Directions: Repeat exactly the lines from the start of the records below through the line that contains "C7H16AgN3O4 in P-1", including both.

---

Calculated properties

C7H16AgN3O4 in P-1 by r2SCAN+rVV10 -> average QTAIM charge of Ag 0.51 e, average QTAIM charge of C 0.23 e, average QTAIM charge of O -0.73 e, average QTAIM charge of N -0.45 e, average QTAIM charge of H 0.13 e
Zr4MoNi in F-43m by r2SCAN -> average QTAIM charge of Zr 0.97 e, average QTAIM charge of Mo -1.72 e, average QTAIM charge of Ni -2.15 e
rhombohedral Mg4Au3Sn in R-3m, no. 166 by r2SCAN -> average QTAIM charge of Mg 1.61 e, average QTAIM charge of Au -1.76 e, average QTAIM charge of Sn -1.15 e
MgZrPd4Zn2 in P4/mmm by r2SCAN -> average QTAIM charge of Mg 1.60 e, average QTAIM charge of Zr 1.73 e, average QTAIM charge of Pd -0.95 e, average QTAIM charge of Zn 0.24 e
triclinic C13H10BrN3O3 in P-1, no. 2 by r2SCAN+rVV10 -> average QTAIM charge of C 0.48 e, average QTAIM charge of H 0.13 e, average QTAIM charge of O -1.20 e, average QTAIM charge of N -1.30 e, average QTAIM charge of Br -0.02 e
rhombohedral Cu3Mn3Te8 in R-3m, no. 166 by r2SCAN -> average QTAIM charge of Cu 0.25 e, average QTAIM charge of Mn 0.91 e, average QTAIM charge of Te -0.43 e
monoclinic Y4Mg5Ni2 in P2/m, no. 10 by r2SCAN -> average QTAIM charge of Y 1.30 e, average QTAIM charge of Mg -0.06 e, average QTAIM charge of Ni -2.44 e
C20H12ClO2PS in P-1 by r2SCAN+rVV10 -> average QTAIM charge of C 0.02 e, average QTAIM charge of H 0.06 e, average QTAIM charge of P 1.98 e, average QTAIM charge of O -1.37 e, average QTAIM charge of S 0.14 e, average QTAIM charge of Cl -0.56 e
monoclinic Ba3Bi4O in P21/c, no. 14 by r2SCAN+rVV10 -> average QTAIM charge of Ba 1.34 e, average QTAIM charge of Bi -0.64 e, average QTAIM charge of O -1.43 e
YTi2CoIr in I4mm by r2SCAN -> average QTAIM charge of Y 1.69 e, average QTAIM charge of Ti 1.19 e, average QTAIM charge of Co -1.73 e, average QTAIM charge of Ir -2.34 e
monoclinic C10H8Hg2N6S4 in C2/c, no. 15 by r2SCAN+rVV10 -> average QTAIM charge of Hg 0.79 e, average QTAIM charge of C 0.46 e, average QTAIM charge of N -1.31 e, average QTAIM charge of H 0.07 e, average QTAIM charge of S 0.28 e
orthorhombic Fe13Zn3 in Amm2, no. 38 by r2SCAN -> average QTAIM charge of Fe 0.03 e, average QTAIM charge of Zn -0.12 e
monoclinic Ag5S2F in Cm, no. 8 by r2SCAN -> average QTAIM charge of Ag 0.43 e, average QTAIM charge of S -0.69 e, average QTAIM charge of F -0.77 e
AgPd2Te4 in Fd-3m by r2SCAN+rVV10 -> average QTAIM charge of Ag 0.06 e, average QTAIM charge of Pd -0.11 e, average QTAIM charge of Te 0.04 e
monoclinic Ti3Ni2Pt2As4 in Pm, no. 6 by r2SCAN -> average QTAIM charge of Ti 1.48 e, average QTAIM charge of Ni -0.17 e, average QTAIM charge of Pt -0.82 e, average QTAIM charge of As -0.62 e
orthorhombic GeTeSe in Pmm2, no. 25 by r2SCAN+rVV10 -> average QTAIM charge of Ge 0.68 e, average QTAIM charge of Te -0.15 e, average QTAIM charge of Se -0.53 e
hexagonal ScNi2Si in P63/mmc, no. 194 by r2SCAN -> average QTAIM charge of Sc 1.63 e, average QTAIM charge of Ni -0.80 e, average QTAIM charge of Si -0.02 e
monoclinic CaSn3S4 in Pm, no. 6 by r2SCAN+rVV10 -> average QTAIM charge of Ca 1.54 e, average QTAIM charge of Sn 1.02 e, average QTAIM charge of S -1.15 e
hexagonal YMnGe3 in P63/mmc, no. 194 by r2SCAN -> average QTAIM charge of Y 1.72 e, average QTAIM charge of Mn 0.54 e, average QTAIM charge of Ge -0.75 e
Ce8C4O3 in C2/m by r2SCAN -> average QTAIM charge of Ce 1.49 e, average QTAIM charge of C -1.89 e, average QTAIM charge of O -1.42 e
AgOsOCl4 in P-1 by r2SCAN+rVV10 -> average QTAIM charge of Ag 0.71 e, average QTAIM charge of Os 1.90 e, average QTAIM charge of O -0.88 e, average QTAIM charge of Cl -0.43 e
Y12Mn5C15 in P-62m by r2SCAN -> average QTAIM charge of Y 1.77 e, average QTAIM charge of Mn 0.40 e, average QTAIM charge of C -1.55 e
LaSc4In5 in P4/mmm by r2SCAN -> average QTAIM charge of La 1.08 e, average QTAIM charge of Sc 1.33 e, average QTAIM charge of In -1.28 e
orthorhombic Ta3VMo8 in Immm, no. 71 by r2SCAN -> average QTAIM charge of Ta 0.55 e, average QTAIM charge of V 0.75 e, average QTAIM charge of Mo -0.30 e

---

Result for this task:
Calculated properties

C7H16AgN3O4 in P-1 by r2SCAN+rVV10 -> average QTAIM charge of Ag 0.51 e, average QTAIM charge of C 0.23 e, average QTAIM charge of O -0.73 e, average QTAIM charge of N -0.45 e, average QTAIM charge of H 0.13 e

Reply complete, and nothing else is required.